> **To do**
Give back each line of the data exactly.
******************************
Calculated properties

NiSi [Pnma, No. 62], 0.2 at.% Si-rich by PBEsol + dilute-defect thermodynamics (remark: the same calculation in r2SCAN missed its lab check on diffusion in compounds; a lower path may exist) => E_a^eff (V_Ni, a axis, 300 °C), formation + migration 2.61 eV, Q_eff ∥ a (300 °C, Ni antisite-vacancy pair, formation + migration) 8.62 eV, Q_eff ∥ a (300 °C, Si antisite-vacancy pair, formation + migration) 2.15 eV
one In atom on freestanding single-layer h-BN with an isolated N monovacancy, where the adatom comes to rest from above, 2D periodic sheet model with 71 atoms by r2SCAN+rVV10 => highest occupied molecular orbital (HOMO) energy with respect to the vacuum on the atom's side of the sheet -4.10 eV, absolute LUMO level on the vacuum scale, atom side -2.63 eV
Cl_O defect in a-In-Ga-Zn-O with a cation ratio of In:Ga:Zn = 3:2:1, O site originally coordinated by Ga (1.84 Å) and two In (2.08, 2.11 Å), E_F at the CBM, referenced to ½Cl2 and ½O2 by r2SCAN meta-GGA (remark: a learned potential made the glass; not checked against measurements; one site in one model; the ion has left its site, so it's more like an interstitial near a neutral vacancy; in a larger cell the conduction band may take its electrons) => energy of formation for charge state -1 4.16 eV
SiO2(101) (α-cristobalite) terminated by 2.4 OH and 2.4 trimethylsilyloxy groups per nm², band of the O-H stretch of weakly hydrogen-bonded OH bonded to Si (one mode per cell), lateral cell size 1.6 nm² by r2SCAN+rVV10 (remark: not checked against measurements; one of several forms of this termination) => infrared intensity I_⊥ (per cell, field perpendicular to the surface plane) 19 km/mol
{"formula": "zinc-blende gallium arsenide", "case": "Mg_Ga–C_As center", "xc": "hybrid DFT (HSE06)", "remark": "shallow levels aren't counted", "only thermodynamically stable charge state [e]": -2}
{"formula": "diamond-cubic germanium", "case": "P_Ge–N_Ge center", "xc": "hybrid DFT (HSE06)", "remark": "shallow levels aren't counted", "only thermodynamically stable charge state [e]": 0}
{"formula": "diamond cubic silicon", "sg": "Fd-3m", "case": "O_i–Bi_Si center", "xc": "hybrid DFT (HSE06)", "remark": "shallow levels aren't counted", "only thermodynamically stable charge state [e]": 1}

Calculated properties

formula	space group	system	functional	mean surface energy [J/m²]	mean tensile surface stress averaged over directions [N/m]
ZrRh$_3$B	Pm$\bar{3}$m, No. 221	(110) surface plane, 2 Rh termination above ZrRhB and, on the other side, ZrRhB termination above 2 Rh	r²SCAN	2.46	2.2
******************************
> **The answer**
Calculated properties

NiSi [Pnma, No. 62], 0.2 at.% Si-rich by PBEsol + dilute-defect thermodynamics (remark: the same calculation in r2SCAN missed its lab check on diffusion in compounds; a lower path may exist) => E_a^eff (V_Ni, a axis, 300 °C), formation + migration 2.61 eV, Q_eff ∥ a (300 °C, Ni antisite-vacancy pair, formation + migration) 8.62 eV, Q_eff ∥ a (300 °C, Si antisite-vacancy pair, formation + migration) 2.15 eV
one In atom on freestanding single-layer h-BN with an isolated N monovacancy, where the adatom comes to rest from above, 2D periodic sheet model with 71 atoms by r2SCAN+rVV10 => highest occupied molecular orbital (HOMO) energy with respect to the vacuum on the atom's side of the sheet -4.10 eV, absolute LUMO level on the vacuum scale, atom side -2.63 eV
Cl_O defect in a-In-Ga-Zn-O with a cation ratio of In:Ga:Zn = 3:2:1, O site originally coordinated by Ga (1.84 Å) and two In (2.08, 2.11 Å), E_F at the CBM, referenced to ½Cl2 and ½O2 by r2SCAN meta-GGA (remark: a learned potential made the glass; not checked against measurements; one site in one model; the ion has left its site, so it's more like an interstitial near a neutral vacancy; in a larger cell the conduction band may take its electrons) => energy of formation for charge state -1 4.16 eV
SiO2(101) (α-cristobalite) terminated by 2.4 OH and 2.4 trimethylsilyloxy groups per nm², band of the O-H stretch of weakly hydrogen-bonded OH bonded to Si (one mode per cell), lateral cell size 1.6 nm² by r2SCAN+rVV10 (remark: not checked against measurements; one of several forms of this termination) => infrared intensity I_⊥ (per cell, field perpendicular to the surface plane) 19 km/mol
{"formula": "zinc-blende gallium arsenide", "case": "Mg_Ga–C_As center", "xc": "hybrid DFT (HSE06)", "remark": "shallow levels aren't counted", "only thermodynamically stable charge state [e]": -2}
{"formula": "diamond-cubic germanium", "case": "P_Ge–N_Ge center", "xc": "hybrid DFT (HSE06)", "remark": "shallow levels aren't counted", "only thermodynamically stable charge state [e]": 0}
{"formula": "diamond cubic silicon", "sg": "Fd-3m", "case": "O_i–Bi_Si center", "xc": "hybrid DFT (HSE06)", "remark": "shallow levels aren't counted", "only thermodynamically stable charge state [e]": 1}

Calculated properties

formula	space group	system	functional	mean surface energy [J/m²]	mean tensile surface stress averaged over directions [N/m]
ZrRh$_3$B	Pm$\bar{3}$m, No. 221	(110) surface plane, 2 Rh termination above ZrRhB and, on the other side, ZrRhB termination above 2 Rh	r²SCAN	2.46	2.2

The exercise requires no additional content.